From the entries below, return exactly the lines beginning at the one that contains "yttrium-doped wurtzite GaN" and ending at the one that contains "AlN (wurtzite), Ca", both of them included, and only those lines.

----------------------------------------

Calculated properties

formula & system & theory & remark & result \\
\hline
Al-doped polar orthorhombic HfO₂ (Pca2₁) with Al on 12.5% of cation sites, compensating vacancies on 3.12% of O sites, and the dopants filling adjacent cation planes normal to b in turn & zero external stress, Hf₂₈Al₄O₆₂ periodic cell, one domain, index 1 for the long axis and 3 for the polar axis, pointing along P relative to fluorite & DFT (PBEsol) & not checked against measurements & C11 337 GPa; C22 358 GPa; C33 344 GPa; C23 117 GPa; C13 102 GPa; C12 131 GPa \\
polar orthorhombic (Pca21) ZrO2 with La on 6.25% of the cation sites, Ge on 3.12% of the cation sites and compensating vacancies on 1.56% of the O sites & stress-free, one quasi-random Zr29La2GeO63 cell, single domain, axis 1 the long one and 3 along the polarization as counted from fluorite & DFT (PBEsol) & not checked against measurements & C11 319 GPa; C22 358 GPa; C33 359 GPa; C23 128 GPa; C13 114 GPa; C12 130 GPa \\
GaN (wurtzite), Mg content 6.25% and W content 2.08% of cation sites & zero pressure, one Ga₄₄Mg₃WN₄₈ SQS, single-domain state & r2SCAN meta-GGA & not checked against measurements & C11 340 GPa; C12 128 GPa; C13 94 GPa; C33 360 GPa; C44 92 GPa \\
GaN (wurtzite), Li content 2.08% and Zr content 4.17% of cation sites & zero pressure, one Ga₄₅Zr₂LiN₄₈ SQS, single-domain state & DFT-LDA & not checked against measurements & C11 341 GPa; C12 136 GPa; C13 106 GPa; C33 364 GPa; C44 89 GPa \\
wurtzite AlN with 41.7% Sc on the cation sublattice, the Sc atoms occupying only every other basal plane & variable-cell relaxation to zero stress, Al₂₈Sc₂₀N₄₈ supercell, single-domain state & HSE06 hybrid DFT & - & C11 297 GPa; C12 131 GPa; C13 132 GPa; C33 216 GPa; C44 84 GPa \\
wurtzite ZnO with Mg on 4.17% of the cation sites & stress-free, one quasi-random Zn46Mg2O48 cell, single domain & HSE06 hybrid DFT & not checked against measurements & C11 212 GPa; C12 120 GPa; C13 104 GPa; C33 217 GPa; C44 43 GPa \\
AlN (wurtzite), B content 8.33% and La content 8.33% of cation sites & zero pressure, one Al₄₀B₄La₄N₄₈ SQS, single-domain state & DFT (PBEsol) & not checked against measurements & C11 285 GPa; C12 116 GPa; C13 115 GPa; C33 303 GPa; C44 86 GPa \\
polar orthorhombic (Pca21) HfO2 with Sc on 3.12% of the cation sites and Ta on 3.12% of the cation sites & stress-free, one quasi-random Hf30ScTaO64 cell, single domain, axis 1 the long one and 3 along the polarization as counted from fluorite & DFT-LDA & not checked against measurements & C11 429 GPa; C22 417 GPa; C33 402 GPa; C23 140 GPa; C13 134 GPa; C12 172 GPa \\
GaN (wurtzite), Mg content 12.5% and Ti content 12.5% of cation sites & zero pressure, one Ga₃₆Mg₆Ti₆N₄₈ SQS, single-domain state & DFT-LDA & not checked against measurements & C11 316 GPa; C12 139 GPa; C13 112 GPa; C33 311 GPa; C44 82 GPa \\
Al,Sc-codoped polar orthorhombic (Pca2_1) ZrO₂ with Al on 6.25% and Sc on 6.25% of the cation sites and compensating vacancies on 3.12% of the O sites & zero stress, single Zr₂₈Al₂Sc₂O₆₂ SQS, single domain, axis 1 ∥ long axis, axis 3 ∥ P (fluorite reference) & r2SCAN meta-GGA & not checked against measurements; the polar phase is strongly distorted; a more distorted form of the stress-free polar phase is lower & C11 276 GPa; C22 367 GPa; C33 366 GPa; C23 123 GPa; C13 90 GPa; C12 114 GPa \\
wurtzite GaN with Be on 4.17% of the cation sites and O on 4.17% of the anion sites & zero pressure, one Ga₄₆Be₂N₄₆O₂ SQS, single-domain state & DFT-LDA & not checked against measurements & C11 351 GPa; C12 130 GPa; C13 98 GPa; C33 404 GPa; C44 93 GPa \\
wurtzite AlN with Mg on 16.7% of the cation sites and Ti on 16.7% of the cation sites & (0001) film at 0% biaxial strain, one quasi-random Al32Mg8Ti8N48 cell, single domain & r²SCAN+rVV10 & not checked against measurements & C11 332 GPa; C12 140 GPa; C13 121 GPa; C33 259 GPa; C44 102 GPa \\
boron-doped wurtzite Al₀.₆₇Sc₀.₃₃N (16.7% of cation sites) & (0001) growth plane, +2% biaxial strain, one quasi-random Al₂₄Sc₁₆B₈N₄₈ simulation cell, free of domain walls & DFT-LDA & not checked against measurements & C11 252 GPa; C12 134 GPa; C13 123 GPa; C33 160 GPa; C44 106 GPa \\
wurtzite AlN with Si on 4.17% of the cation sites and C on 4.17% of the anion sites & zero pressure, one Al₄₆Si₂C₂N₄₆ SQS, single-domain state & DFT-LDA & not checked against measurements & C11 397 GPa; C12 143 GPa; C13 111 GPa; C33 371 GPa; C44 116 GPa \\
AlN (wurtzite), B content 16.7% and Gd content 16.7% of cation sites & zero pressure, one Al₃₂B₈Gd₈N₄₈ SQS, single-domain state & r²SCAN+rVV10 & not checked against measurements & C11 252 GPa; C12 110 GPa; C13 114 GPa; C33 285 GPa; C44 93 GPa \\
polar orthorhombic (Pca21) HfO2 with Ca on 3.12% of the cation sites and compensating vacancies on 1.56% of the O sites & (001) film at -1% biaxial strain, one quasi-random Hf31CaO63 cell, single domain, axis 1 the long one and 3 along the polarization as counted from fluorite & r²SCAN+rVV10 & not checked against measurements & C11 431 GPa; C22 406 GPa; C33 413 GPa; C23 141 GPa; C13 135 GPa; C12 180 GPa \\
wurtzite AlN doped with O (6.25% of anion sites), charge-compensated by cation vacancies (2.08% of cation sites) & (0001) film at +3% biaxial strain, Al47N45O3 cell, single domain & r²SCAN+rVV10 & not checked against measurements & C11 339 GPa; C12 95 GPa; C13 105 GPa; C33 276 GPa; C44 127 GPa \\
La,Gd-codoped polar orthorhombic (Pca2_1) ZrO₂ with La on 3.12% and Gd on 3.12% of the cation sites and compensating vacancies on 1.56% of the O sites & zero stress, single Zr₃₀LaGdO₆₃ SQS, single domain, axis 1 ∥ long axis, axis 3 ∥ P (fluorite reference) & r²SCAN+rVV10 & not checked against measurements & C11 355 GPa; C22 354 GPa; C33 351 GPa; C23 115 GPa; C13 107 GPa; C12 138 GPa \\
yttrium-doped wurtzite GaN (33.3% of cation sites) & zero pressure, one Ga₃₂Y₁₆N₄₈ SQS, single-domain state & r2SCAN meta-GGA & not checked against measurements & C11 233 GPa; C12 124 GPa; C13 115 GPa; C33 214 GPa; C44 63 GPa \\
AlN (wurtzite), Ca content 8.33% and Si content 8.33% of cation sites & (0001) growth plane, -1% biaxial strain, one quasi-random Al₄₀Ca₄Si₄N₄₈ simulation cell, free of domain walls & DFT-LDA & not checked against measurements & C11 362 GPa; C12 148 GPa; C13 118 GPa; C33 347 GPa; C44 94 GPa \\
Y,Gd-codoped polar orthorhombic (Pca2_1) ZrO₂ with Y on 6.25% and Gd on 6.25% of the cation sites and compensating vacancies on 3.12% of the O sites & zero stress, single Zr₂₈Y₂Gd₂O₆₂ SQS, single domain, axis 1 ∥ long axis, axis 3 ∥ P (fluorite reference) & HSE06 hybrid DFT & not checked against measurements; a more distorted form of the stress-free polar phase is lower & C11 321 GPa; C22 369 GPa; C33 383 GPa; C23 132 GPa; C13 106 GPa; C12 130 GPa \\
wz-Ga₀.₇₅Sc₀.₂₅N containing compensating V_cation (4.17% of cation sites) and V_N (4.17% of N sites) & zero pressure, one Ga₃₄Sc₁₂N₄₆ SQS, single-domain state & r²SCAN+rVV10 & not checked against measurements & C11 248 GPa; C12 105 GPa; C13 87 GPa; C33 244 GPa; C44 61 GPa \\
wurtzite Zn₀.₆₇Mg₀.₃₃O:Hf with 4.17% cation-site substitution and 4.17% of cation sites vacant for charge compensation & zero pressure, one Zn₂₈Mg₁₆Hf₂O₄₈ SQS, single-domain state & DFT-LDA & not checked against measurements & C11 189 GPa; C12 117 GPa; C13 102 GPa; C33 126 GPa; C44 44 GPa \\
HfO₂:Mg (Pca2₁, 3.12% cation-site substitution, 1.56% of O sites vacant for charge balance) & zero stress, single Hf₃₁MgO₆₃ SQS, single domain, axis 1 ∥ long axis, axis 3 ∥ P (fluorite reference) & r²SCAN+rVV10 & not checked against measurements & C11 392 GPa; C22 404 GPa; C33 403 GPa; C23 132 GPa; C13 116 GPa; C12 151 GPa \\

----------------------------------------

TASK SOLUTION:
yttrium-doped wurtzite GaN (33.3% of cation sites) & zero pressure, one Ga₃₂Y₁₆N₄₈ SQS, single-domain state & r2SCAN meta-GGA & not checked against measurements & C11 233 GPa; C12 124 GPa; C13 115 GPa; C33 214 GPa; C44 63 GPa \\
AlN (wurtzite), Ca content 8.33% and Si content 8.33% of cation sites & (0001) growth plane, -1% biaxial strain, one quasi-random Al₄₀Ca₄Si₄N₄₈ simulation cell, free of domain walls & DFT-LDA & not checked against measurements & C11 362 GPa; C12 148 GPa; C13 118 GPa; C33 347 GPa; C44 94 GPa \\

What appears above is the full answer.